* Exercise aim: The stretch wanted below opens at the line containing "widest band gap" and closes at the line containing "the Ca position". Please return it exactly, with no other lines.

* Available records:
━━━━━━━━━━
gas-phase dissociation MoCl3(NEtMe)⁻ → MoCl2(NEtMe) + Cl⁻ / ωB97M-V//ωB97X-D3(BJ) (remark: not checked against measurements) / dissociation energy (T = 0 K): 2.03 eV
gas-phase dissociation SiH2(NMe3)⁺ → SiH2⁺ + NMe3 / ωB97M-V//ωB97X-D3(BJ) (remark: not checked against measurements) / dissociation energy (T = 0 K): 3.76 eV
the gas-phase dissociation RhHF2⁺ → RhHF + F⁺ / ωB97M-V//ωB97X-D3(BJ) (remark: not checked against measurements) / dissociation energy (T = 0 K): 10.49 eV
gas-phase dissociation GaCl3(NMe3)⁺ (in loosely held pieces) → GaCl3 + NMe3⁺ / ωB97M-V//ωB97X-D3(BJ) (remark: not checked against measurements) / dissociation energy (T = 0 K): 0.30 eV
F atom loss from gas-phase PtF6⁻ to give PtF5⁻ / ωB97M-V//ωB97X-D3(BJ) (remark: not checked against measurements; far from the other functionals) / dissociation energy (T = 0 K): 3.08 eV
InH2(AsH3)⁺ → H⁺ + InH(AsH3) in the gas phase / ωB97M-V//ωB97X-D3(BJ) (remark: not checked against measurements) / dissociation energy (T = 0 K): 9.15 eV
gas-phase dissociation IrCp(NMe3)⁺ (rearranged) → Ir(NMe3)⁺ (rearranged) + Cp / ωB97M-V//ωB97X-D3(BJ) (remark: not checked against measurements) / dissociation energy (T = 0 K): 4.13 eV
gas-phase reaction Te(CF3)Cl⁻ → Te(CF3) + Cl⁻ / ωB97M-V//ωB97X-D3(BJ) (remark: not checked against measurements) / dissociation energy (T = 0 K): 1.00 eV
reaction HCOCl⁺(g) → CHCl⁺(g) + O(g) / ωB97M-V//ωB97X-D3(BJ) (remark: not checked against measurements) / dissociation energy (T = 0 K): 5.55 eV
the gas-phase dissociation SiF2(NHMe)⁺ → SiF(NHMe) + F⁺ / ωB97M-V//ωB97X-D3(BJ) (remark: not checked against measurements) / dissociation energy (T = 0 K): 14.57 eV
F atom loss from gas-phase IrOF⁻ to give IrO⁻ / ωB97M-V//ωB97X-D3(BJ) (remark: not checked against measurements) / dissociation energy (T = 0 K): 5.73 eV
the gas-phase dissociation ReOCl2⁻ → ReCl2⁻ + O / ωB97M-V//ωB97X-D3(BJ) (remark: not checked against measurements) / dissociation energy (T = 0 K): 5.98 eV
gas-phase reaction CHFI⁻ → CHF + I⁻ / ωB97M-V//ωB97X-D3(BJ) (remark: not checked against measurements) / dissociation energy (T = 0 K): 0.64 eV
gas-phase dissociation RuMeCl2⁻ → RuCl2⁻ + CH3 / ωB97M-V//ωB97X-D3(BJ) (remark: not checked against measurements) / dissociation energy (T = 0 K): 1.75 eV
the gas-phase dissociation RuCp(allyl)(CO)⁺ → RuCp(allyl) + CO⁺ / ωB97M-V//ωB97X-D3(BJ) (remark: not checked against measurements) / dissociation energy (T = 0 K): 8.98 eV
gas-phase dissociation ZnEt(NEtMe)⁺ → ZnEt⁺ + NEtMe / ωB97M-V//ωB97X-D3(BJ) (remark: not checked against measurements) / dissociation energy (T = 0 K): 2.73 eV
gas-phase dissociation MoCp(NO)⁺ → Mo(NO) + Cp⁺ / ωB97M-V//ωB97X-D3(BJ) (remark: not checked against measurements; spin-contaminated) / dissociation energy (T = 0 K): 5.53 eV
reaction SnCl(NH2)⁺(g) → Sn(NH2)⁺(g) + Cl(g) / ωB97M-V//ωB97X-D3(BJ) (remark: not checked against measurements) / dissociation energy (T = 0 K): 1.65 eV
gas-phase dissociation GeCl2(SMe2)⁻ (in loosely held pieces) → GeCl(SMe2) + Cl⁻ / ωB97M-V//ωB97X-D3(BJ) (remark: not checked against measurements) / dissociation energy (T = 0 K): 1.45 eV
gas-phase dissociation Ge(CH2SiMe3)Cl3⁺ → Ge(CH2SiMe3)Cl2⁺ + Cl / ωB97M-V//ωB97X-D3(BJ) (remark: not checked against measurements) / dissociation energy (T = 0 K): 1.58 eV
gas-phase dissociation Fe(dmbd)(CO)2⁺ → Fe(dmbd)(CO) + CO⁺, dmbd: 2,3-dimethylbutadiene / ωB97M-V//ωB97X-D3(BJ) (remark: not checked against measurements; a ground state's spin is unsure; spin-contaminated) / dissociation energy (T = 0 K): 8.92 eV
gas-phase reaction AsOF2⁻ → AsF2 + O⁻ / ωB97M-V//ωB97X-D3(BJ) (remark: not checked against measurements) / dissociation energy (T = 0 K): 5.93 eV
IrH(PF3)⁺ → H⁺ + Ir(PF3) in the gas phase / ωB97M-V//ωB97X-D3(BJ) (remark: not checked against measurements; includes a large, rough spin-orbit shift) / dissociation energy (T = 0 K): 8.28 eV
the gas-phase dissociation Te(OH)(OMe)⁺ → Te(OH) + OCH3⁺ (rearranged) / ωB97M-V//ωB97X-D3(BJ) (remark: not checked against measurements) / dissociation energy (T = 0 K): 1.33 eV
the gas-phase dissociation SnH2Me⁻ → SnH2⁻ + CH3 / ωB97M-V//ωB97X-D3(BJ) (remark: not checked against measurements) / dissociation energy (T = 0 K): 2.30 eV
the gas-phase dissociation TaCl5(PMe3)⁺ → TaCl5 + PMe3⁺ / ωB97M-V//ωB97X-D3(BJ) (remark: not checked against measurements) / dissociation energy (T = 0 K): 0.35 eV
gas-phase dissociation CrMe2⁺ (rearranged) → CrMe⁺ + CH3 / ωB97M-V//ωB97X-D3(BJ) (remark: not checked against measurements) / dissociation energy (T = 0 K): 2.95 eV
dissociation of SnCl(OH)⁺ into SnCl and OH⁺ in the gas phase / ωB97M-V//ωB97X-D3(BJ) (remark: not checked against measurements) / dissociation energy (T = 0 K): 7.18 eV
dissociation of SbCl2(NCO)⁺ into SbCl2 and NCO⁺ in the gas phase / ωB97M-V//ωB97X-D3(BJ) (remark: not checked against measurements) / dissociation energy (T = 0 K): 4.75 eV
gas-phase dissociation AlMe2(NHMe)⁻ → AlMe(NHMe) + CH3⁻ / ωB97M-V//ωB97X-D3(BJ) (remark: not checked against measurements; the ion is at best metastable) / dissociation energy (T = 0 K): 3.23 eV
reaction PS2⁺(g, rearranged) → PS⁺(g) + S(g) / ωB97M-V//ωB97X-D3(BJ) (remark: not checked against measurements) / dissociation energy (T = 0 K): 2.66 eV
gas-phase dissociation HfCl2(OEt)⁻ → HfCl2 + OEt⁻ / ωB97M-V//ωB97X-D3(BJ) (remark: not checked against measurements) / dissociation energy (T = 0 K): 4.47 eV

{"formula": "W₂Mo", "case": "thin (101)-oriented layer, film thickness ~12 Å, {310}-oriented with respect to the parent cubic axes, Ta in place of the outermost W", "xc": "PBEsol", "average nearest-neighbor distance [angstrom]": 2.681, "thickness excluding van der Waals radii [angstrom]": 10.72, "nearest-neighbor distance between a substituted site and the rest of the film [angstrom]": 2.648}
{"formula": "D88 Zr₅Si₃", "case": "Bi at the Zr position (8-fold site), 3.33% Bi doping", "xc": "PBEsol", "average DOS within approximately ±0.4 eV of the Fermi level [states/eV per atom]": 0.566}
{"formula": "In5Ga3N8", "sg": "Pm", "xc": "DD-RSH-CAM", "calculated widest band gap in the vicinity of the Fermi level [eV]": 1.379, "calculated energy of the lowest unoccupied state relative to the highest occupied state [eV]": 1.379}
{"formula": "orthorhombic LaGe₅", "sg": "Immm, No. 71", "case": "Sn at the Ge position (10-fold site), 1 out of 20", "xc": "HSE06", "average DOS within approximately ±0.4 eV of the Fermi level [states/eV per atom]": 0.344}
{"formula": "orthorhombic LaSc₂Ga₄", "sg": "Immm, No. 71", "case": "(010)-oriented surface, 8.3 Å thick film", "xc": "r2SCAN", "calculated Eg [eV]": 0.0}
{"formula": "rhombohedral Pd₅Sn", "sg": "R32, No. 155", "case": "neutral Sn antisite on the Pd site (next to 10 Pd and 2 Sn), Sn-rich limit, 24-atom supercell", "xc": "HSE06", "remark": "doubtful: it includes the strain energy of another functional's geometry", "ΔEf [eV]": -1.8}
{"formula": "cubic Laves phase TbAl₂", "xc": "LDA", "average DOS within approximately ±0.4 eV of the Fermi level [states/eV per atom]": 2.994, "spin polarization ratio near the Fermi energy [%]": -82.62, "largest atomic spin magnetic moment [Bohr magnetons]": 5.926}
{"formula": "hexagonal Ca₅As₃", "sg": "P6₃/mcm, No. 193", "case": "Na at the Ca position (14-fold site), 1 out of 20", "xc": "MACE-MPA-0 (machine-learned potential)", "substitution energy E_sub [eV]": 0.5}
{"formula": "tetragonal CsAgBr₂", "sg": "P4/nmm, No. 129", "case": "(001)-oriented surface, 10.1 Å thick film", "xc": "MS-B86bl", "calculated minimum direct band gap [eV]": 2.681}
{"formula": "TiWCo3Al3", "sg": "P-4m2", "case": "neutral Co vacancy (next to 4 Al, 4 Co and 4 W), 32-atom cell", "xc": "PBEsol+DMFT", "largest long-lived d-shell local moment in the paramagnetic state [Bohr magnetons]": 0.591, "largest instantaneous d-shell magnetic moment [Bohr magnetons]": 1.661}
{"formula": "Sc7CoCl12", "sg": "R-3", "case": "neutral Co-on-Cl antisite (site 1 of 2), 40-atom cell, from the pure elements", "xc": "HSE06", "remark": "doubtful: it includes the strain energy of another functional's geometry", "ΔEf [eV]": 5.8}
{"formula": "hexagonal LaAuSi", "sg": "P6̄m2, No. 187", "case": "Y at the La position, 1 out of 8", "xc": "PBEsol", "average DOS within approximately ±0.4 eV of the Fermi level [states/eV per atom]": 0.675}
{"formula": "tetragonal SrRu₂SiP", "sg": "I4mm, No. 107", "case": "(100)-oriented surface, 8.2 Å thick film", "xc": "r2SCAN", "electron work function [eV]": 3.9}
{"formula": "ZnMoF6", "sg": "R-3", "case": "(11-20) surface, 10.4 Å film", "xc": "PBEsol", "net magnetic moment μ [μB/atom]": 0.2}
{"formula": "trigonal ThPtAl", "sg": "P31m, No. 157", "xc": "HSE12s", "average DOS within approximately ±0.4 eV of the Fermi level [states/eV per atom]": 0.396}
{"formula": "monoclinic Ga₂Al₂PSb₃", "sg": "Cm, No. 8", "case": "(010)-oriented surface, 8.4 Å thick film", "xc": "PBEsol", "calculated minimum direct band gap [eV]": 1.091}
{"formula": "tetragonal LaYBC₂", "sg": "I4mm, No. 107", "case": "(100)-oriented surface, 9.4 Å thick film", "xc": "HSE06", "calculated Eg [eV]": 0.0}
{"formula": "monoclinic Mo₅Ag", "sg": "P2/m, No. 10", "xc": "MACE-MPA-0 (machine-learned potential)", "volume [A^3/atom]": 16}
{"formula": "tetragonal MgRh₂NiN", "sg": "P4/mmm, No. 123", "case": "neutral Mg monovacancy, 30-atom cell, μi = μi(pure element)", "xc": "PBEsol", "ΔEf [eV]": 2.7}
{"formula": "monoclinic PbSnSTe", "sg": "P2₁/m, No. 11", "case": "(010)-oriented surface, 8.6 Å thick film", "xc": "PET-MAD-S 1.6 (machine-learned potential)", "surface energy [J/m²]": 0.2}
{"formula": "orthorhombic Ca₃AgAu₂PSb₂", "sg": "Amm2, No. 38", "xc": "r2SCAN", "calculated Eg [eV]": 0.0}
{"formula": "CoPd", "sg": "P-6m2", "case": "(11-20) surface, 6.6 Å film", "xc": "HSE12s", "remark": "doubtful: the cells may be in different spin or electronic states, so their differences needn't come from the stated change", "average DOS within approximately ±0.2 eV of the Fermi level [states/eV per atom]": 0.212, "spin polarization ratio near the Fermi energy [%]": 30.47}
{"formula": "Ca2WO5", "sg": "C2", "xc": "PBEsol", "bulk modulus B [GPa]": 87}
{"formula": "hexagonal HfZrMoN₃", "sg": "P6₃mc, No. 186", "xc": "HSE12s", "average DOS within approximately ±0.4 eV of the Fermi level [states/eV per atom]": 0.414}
━━━━━━━━━━
* Solution:
{"formula": "In5Ga3N8", "sg": "Pm", "xc": "DD-RSH-CAM", "calculated widest band gap in the vicinity of the Fermi level [eV]": 1.379, "calculated energy of the lowest unoccupied state relative to the highest occupied state [eV]": 1.379}
{"formula": "orthorhombic LaGe₅", "sg": "Immm, No. 71", "case": "Sn at the Ge position (10-fold site), 1 out of 20", "xc": "HSE06", "average DOS within approximately ±0.4 eV of the Fermi level [states/eV per atom]": 0.344}
{"formula": "orthorhombic LaSc₂Ga₄", "sg": "Immm, No. 71", "case": "(010)-oriented surface, 8.3 Å thick film", "xc": "r2SCAN", "calculated Eg [eV]": 0.0}
{"formula": "rhombohedral Pd₅Sn", "sg": "R32, No. 155", "case": "neutral Sn antisite on the Pd site (next to 10 Pd and 2 Sn), Sn-rich limit, 24-atom supercell", "xc": "HSE06", "remark": "doubtful: it includes the strain energy of another functional's geometry", "ΔEf [eV]": -1.8}
{"formula": "cubic Laves phase TbAl₂", "xc": "LDA", "average DOS within approximately ±0.4 eV of the Fermi level [states/eV per atom]": 2.994, "spin polarization ratio near the Fermi energy [%]": -82.62, "largest atomic spin magnetic moment [Bohr magnetons]": 5.926}
{"formula": "hexagonal Ca₅As₃", "sg": "P6₃/mcm, No. 193", "case": "Na at the Ca position (14-fold site), 1 out of 20", "xc": "MACE-MPA-0 (machine-learned potential)", "substitution energy E_sub [eV]": 0.5}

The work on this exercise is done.